> **Try it**
Identify all lines in the data containing the string "valence". Copy them out.

> **Input data**
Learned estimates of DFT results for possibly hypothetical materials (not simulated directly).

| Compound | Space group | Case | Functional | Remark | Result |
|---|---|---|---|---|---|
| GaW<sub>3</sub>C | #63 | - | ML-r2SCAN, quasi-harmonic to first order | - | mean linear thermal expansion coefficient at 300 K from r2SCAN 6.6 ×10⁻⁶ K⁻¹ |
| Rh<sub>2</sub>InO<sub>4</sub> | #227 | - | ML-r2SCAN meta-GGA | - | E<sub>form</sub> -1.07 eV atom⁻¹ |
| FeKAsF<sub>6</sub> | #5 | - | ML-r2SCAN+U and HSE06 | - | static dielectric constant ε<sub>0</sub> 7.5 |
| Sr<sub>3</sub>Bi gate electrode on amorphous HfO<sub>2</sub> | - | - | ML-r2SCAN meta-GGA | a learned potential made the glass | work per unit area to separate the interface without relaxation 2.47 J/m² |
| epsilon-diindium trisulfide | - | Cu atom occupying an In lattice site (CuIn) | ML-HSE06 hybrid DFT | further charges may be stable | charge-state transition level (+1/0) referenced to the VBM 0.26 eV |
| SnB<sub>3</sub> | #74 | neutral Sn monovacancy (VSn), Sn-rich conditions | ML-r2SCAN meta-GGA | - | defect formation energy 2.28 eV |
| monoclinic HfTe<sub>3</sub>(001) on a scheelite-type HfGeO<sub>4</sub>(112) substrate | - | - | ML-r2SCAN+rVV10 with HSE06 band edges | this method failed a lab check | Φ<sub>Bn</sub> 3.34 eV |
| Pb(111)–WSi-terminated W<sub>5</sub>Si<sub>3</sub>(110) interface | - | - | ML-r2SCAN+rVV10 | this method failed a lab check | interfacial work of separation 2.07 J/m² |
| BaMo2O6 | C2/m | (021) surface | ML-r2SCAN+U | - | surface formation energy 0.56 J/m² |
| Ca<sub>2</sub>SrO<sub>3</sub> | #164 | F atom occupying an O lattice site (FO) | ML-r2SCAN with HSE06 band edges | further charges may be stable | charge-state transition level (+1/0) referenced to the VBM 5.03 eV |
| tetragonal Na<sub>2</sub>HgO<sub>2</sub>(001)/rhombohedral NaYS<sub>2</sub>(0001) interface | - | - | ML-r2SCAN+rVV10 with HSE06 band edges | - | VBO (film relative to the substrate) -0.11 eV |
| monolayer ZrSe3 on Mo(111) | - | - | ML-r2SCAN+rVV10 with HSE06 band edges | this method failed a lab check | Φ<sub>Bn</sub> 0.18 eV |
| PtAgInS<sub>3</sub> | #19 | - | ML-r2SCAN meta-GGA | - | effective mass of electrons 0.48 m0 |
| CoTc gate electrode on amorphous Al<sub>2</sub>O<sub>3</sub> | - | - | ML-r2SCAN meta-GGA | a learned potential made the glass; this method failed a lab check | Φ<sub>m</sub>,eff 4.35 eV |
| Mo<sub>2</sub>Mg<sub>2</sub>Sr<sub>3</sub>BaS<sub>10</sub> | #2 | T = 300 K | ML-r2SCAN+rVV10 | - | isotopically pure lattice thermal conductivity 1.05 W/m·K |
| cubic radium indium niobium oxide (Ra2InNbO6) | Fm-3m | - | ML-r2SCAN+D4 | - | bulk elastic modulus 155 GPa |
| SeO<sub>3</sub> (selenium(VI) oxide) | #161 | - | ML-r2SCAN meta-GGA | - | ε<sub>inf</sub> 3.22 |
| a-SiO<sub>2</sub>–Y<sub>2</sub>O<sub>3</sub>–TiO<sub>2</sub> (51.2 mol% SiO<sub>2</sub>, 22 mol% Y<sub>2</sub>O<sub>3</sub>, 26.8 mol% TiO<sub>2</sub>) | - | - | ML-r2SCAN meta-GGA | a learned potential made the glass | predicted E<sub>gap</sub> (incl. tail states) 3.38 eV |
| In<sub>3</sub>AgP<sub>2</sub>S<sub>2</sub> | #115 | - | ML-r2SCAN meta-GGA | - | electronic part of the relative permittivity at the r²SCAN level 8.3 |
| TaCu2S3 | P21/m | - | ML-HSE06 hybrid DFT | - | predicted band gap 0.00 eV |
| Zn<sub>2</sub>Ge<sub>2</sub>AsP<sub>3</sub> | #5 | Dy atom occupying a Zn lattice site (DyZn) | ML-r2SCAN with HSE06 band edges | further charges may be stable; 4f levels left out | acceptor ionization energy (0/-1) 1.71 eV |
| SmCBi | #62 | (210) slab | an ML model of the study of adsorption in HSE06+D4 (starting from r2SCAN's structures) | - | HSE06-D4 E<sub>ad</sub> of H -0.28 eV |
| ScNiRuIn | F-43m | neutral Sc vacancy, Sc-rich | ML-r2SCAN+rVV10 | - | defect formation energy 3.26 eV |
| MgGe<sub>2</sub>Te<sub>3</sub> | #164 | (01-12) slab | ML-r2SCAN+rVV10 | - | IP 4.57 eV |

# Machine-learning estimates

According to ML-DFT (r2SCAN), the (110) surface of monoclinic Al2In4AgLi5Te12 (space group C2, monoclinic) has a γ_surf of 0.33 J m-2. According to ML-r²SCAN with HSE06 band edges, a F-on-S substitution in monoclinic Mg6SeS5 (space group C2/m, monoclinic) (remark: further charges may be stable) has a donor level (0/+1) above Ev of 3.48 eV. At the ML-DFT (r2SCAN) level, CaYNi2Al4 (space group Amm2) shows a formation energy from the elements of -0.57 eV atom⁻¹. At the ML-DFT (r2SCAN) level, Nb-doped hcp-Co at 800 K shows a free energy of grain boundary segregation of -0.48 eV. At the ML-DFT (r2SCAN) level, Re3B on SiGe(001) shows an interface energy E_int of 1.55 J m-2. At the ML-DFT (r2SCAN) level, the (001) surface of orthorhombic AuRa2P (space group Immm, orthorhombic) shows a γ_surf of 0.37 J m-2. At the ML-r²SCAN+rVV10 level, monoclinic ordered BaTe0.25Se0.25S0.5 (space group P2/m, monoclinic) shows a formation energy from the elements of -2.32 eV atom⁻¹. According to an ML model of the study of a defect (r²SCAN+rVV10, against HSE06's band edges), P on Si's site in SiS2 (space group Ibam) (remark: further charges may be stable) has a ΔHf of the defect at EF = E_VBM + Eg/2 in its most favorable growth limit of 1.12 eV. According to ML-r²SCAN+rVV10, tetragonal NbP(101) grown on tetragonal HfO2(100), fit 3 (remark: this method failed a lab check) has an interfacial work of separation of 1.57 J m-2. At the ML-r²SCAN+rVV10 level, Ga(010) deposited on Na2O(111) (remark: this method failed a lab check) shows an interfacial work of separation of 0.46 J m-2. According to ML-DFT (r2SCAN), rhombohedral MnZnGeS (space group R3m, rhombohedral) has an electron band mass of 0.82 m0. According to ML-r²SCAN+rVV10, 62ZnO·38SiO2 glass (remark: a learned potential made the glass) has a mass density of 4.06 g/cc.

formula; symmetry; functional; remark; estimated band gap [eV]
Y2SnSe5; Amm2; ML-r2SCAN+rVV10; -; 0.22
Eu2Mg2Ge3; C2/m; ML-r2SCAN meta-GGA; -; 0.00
--
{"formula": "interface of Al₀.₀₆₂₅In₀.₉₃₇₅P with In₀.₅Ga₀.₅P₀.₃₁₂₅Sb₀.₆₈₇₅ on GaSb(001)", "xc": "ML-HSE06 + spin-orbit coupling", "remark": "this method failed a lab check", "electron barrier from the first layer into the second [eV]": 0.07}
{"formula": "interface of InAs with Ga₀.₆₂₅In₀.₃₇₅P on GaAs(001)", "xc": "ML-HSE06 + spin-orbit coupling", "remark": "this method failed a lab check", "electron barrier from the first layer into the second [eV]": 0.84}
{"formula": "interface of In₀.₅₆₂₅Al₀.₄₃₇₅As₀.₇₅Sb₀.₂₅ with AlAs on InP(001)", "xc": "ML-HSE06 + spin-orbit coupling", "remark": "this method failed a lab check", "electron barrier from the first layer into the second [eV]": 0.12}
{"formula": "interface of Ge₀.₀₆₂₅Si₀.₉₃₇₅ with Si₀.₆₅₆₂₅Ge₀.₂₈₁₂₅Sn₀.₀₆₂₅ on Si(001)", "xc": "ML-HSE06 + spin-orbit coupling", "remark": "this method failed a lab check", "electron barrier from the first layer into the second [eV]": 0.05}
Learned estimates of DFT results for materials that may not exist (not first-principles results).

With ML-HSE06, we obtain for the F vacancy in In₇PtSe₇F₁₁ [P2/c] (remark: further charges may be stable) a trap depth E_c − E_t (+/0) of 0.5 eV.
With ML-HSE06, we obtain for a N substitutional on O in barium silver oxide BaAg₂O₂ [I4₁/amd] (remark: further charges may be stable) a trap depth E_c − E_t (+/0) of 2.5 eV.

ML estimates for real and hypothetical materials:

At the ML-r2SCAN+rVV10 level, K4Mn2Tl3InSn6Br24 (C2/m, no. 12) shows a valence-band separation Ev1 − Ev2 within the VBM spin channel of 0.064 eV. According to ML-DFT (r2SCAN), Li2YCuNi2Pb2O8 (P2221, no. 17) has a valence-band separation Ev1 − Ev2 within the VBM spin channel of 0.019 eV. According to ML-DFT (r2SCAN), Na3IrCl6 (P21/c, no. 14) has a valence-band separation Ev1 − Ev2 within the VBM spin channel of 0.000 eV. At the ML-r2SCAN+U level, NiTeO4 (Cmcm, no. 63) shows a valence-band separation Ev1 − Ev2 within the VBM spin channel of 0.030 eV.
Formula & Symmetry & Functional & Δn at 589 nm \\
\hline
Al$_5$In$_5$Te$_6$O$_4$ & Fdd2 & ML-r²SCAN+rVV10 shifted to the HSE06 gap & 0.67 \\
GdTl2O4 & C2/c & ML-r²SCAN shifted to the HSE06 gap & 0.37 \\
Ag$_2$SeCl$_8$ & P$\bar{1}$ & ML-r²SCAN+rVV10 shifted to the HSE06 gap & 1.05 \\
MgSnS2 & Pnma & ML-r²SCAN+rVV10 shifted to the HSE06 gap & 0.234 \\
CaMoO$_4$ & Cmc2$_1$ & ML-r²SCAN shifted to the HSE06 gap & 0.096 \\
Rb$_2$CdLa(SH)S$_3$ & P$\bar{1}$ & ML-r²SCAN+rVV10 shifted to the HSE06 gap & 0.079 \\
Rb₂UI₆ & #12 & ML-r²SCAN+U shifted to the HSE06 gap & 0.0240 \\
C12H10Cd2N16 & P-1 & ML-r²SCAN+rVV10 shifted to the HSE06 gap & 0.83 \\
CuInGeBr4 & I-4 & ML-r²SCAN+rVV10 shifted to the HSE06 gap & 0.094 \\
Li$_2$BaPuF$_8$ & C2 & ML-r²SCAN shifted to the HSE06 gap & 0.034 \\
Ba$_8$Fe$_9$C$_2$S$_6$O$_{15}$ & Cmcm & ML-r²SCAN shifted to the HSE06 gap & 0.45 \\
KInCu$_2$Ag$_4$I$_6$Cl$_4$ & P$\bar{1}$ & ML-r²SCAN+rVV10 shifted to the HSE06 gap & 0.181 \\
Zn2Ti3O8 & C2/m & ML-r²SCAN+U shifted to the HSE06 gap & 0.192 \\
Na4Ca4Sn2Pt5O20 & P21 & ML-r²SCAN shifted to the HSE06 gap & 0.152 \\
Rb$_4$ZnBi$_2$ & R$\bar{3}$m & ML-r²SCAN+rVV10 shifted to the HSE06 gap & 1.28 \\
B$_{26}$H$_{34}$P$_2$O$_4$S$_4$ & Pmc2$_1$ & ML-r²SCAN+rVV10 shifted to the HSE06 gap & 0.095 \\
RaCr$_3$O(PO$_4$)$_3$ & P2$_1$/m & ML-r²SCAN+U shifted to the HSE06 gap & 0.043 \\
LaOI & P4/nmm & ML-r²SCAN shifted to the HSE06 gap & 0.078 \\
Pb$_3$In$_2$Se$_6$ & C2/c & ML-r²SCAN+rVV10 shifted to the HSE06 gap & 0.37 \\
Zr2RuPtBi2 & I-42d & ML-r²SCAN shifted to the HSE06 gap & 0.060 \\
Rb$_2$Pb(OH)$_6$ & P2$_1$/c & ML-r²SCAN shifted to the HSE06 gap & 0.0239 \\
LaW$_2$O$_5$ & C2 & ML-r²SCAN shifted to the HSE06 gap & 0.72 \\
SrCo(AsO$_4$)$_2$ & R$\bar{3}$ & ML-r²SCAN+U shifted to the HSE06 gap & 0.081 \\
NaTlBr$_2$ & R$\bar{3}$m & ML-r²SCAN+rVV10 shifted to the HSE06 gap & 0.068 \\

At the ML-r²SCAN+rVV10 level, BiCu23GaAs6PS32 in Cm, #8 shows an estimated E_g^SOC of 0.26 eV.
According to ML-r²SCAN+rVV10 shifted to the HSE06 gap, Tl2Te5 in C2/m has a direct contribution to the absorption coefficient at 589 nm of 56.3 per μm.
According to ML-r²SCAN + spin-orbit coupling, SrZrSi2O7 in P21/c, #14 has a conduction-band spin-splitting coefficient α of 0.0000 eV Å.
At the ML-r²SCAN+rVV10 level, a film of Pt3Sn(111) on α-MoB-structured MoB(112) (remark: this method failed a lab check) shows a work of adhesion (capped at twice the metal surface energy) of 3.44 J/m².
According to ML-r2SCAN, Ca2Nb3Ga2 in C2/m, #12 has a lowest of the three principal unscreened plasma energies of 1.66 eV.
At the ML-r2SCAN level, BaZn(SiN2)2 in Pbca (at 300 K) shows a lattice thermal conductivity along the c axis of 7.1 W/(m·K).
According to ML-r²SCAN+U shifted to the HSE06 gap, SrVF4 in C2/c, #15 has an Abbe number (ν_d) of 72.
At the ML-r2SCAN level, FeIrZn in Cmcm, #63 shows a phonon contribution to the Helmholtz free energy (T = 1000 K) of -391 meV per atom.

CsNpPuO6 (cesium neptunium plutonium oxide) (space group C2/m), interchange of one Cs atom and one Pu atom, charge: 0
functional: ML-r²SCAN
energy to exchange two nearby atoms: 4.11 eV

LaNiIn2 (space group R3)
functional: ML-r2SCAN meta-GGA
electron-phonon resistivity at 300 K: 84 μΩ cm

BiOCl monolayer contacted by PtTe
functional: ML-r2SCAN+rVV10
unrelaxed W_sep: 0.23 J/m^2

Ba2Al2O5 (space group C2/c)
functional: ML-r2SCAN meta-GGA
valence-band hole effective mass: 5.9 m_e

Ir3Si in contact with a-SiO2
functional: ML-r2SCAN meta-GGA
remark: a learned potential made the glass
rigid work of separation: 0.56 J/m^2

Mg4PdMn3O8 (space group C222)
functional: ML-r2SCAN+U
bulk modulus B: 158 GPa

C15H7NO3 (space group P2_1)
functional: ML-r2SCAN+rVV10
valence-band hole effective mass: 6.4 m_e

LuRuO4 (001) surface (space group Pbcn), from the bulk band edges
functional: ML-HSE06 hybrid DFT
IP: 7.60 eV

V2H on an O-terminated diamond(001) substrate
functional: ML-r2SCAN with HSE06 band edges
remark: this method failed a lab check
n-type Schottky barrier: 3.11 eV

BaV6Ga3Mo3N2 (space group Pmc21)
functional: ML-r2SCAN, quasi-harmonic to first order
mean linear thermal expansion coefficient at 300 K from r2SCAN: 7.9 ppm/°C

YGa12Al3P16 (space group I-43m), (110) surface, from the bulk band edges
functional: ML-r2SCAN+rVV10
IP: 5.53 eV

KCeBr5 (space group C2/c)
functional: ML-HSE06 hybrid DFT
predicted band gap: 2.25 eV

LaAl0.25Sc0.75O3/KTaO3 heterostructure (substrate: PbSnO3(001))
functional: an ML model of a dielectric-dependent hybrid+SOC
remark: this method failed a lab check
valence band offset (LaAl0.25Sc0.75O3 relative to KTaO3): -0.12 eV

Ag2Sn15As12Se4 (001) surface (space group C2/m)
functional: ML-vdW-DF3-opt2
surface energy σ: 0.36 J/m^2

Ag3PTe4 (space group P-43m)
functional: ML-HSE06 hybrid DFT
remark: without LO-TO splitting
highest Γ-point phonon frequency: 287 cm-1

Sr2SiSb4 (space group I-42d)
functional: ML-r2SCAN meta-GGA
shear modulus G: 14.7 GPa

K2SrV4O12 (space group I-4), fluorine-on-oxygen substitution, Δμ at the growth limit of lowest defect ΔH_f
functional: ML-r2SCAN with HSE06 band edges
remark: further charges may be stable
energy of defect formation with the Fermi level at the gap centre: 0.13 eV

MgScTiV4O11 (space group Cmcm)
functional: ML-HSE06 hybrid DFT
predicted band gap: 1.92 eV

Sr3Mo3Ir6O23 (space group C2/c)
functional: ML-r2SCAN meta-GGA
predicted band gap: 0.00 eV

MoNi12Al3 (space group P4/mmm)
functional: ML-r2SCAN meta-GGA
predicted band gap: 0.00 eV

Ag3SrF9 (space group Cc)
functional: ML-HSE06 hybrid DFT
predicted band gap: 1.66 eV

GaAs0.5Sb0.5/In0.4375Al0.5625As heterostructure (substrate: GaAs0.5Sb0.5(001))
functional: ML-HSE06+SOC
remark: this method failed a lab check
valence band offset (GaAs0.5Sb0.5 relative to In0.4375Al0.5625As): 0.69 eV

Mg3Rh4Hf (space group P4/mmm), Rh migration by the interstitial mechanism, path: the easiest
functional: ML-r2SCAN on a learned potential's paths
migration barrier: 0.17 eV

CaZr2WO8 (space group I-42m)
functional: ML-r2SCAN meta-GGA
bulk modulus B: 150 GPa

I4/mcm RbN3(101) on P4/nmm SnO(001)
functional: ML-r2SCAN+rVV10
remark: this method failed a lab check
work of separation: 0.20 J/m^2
==
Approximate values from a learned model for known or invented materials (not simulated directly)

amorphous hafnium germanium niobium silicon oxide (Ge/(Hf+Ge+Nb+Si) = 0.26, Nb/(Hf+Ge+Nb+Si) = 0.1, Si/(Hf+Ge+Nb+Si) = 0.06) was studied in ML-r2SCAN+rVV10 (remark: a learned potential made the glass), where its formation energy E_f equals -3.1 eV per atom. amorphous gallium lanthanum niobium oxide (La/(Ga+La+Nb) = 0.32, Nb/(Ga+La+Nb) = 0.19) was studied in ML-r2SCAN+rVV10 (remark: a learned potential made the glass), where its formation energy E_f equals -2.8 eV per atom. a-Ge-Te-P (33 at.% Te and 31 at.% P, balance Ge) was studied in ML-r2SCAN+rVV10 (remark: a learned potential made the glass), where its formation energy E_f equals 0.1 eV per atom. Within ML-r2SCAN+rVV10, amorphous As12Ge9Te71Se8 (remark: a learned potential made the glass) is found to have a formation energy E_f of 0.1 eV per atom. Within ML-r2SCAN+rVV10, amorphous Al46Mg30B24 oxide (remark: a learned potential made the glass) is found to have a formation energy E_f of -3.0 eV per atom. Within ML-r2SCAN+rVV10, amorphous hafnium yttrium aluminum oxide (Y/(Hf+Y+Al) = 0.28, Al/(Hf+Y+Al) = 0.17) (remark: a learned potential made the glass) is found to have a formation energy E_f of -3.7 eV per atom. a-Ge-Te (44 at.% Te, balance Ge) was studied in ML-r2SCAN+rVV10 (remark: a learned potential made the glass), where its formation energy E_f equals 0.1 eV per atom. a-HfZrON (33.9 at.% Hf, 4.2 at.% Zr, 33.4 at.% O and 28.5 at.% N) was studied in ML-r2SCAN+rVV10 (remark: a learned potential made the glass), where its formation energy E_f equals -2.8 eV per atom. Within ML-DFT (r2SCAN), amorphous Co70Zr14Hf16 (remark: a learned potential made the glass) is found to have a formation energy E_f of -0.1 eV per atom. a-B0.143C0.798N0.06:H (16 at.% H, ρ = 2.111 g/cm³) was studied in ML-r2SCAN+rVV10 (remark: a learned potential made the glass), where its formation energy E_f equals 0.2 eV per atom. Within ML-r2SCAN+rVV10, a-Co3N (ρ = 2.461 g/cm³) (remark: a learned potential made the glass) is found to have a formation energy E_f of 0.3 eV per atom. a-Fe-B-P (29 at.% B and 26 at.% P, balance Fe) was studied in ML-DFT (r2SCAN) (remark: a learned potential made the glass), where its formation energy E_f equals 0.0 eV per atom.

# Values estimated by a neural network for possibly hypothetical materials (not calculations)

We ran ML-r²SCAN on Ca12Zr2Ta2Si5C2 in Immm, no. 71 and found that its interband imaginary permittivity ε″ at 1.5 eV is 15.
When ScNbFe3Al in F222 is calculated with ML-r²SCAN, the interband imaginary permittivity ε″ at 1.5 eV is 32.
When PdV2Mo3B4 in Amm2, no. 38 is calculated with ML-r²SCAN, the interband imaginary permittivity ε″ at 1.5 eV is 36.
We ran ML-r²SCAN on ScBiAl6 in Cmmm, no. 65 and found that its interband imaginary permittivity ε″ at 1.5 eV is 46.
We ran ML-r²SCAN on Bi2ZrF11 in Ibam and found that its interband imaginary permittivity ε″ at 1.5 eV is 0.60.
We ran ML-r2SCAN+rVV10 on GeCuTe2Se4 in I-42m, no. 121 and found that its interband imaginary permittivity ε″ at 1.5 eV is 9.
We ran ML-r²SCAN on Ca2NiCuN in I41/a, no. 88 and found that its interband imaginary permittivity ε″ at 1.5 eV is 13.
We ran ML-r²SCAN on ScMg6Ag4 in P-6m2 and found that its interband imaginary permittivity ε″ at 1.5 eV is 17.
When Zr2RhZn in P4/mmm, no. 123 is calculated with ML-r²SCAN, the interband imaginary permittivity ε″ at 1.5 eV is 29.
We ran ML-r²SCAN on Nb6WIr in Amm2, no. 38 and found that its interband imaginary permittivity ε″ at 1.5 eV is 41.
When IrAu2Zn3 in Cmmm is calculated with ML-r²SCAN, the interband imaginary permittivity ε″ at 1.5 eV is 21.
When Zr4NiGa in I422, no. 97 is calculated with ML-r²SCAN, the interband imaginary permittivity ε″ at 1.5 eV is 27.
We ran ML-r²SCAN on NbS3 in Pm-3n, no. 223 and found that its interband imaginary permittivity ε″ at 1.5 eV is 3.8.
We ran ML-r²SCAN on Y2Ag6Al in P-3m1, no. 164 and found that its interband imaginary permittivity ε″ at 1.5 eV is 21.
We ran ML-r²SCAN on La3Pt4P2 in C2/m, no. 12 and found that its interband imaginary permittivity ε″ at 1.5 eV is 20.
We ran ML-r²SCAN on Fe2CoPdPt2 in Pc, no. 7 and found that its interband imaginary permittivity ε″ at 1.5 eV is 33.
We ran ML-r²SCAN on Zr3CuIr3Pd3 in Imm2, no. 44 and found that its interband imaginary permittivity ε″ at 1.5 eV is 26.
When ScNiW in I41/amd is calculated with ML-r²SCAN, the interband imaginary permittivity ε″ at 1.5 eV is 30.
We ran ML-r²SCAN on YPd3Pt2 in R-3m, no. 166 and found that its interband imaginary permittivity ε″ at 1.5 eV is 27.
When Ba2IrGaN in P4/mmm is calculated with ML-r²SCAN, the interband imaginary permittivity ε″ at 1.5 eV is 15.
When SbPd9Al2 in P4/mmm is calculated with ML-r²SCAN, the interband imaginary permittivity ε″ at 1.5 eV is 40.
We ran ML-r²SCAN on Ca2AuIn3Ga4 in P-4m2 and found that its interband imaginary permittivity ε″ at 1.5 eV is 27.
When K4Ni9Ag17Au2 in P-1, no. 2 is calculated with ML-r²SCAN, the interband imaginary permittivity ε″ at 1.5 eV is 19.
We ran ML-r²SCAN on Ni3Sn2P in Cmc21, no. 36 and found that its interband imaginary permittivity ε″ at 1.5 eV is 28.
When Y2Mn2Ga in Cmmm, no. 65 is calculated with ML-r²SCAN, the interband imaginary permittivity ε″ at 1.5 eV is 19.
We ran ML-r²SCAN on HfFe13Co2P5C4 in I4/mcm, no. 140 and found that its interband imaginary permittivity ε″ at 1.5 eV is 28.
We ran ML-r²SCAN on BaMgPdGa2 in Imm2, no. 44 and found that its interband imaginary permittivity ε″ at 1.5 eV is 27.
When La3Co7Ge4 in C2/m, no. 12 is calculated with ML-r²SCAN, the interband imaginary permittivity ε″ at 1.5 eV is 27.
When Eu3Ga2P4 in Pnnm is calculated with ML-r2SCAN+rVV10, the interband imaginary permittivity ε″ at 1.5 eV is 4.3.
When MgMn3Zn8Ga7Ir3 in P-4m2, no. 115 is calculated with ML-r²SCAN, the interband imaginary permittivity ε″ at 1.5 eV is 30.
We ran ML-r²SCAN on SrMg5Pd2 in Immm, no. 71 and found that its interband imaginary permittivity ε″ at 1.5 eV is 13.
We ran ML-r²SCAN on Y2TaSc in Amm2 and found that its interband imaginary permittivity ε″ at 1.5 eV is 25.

> **Reply to the task**
At the ML-r2SCAN+rVV10 level, K4Mn2Tl3InSn6Br24 (C2/m, no. 12) shows a valence-band separation Ev1 − Ev2 within the VBM spin channel of 0.064 eV. According to ML-DFT (r2SCAN), Li2YCuNi2Pb2O8 (P2221, no. 17) has a valence-band separation Ev1 − Ev2 within the VBM spin channel of 0.019 eV. According to ML-DFT (r2SCAN), Na3IrCl6 (P21/c, no. 14) has a valence-band separation Ev1 − Ev2 within the VBM spin channel of 0.000 eV. At the ML-r2SCAN+U level, NiTeO4 (Cmcm, no. 63) shows a valence-band separation Ev1 − Ev2 within the VBM spin channel of 0.030 eV.
valence-band hole effective mass: 5.9 m_e
valence-band hole effective mass: 6.4 m_e
valence band offset (LaAl0.25Sc0.75O3 relative to KTaO3): -0.12 eV
valence band offset (GaAs0.5Sb0.5 relative to In0.4375Al0.5625As): 0.69 eV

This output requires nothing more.